**Your assignment**
A word-for-word copy of the listing that follows is required.

**Supplied data**
╔══

DFT results

crystal  space group  case  theory  density of states within about 0.2 eV of the Fermi energy [states/eV per atom]
Ni3Si4  C2/m  (010) surface, 7.2 Å film  DFT (r2SCAN)  0.493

╚══

**Result**
DFT results

crystal  space group  case  theory  density of states within about 0.2 eV of the Fermi energy [states/eV per atom]
Ni3Si4  C2/m  (010) surface, 7.2 Å film  DFT (r2SCAN)  0.493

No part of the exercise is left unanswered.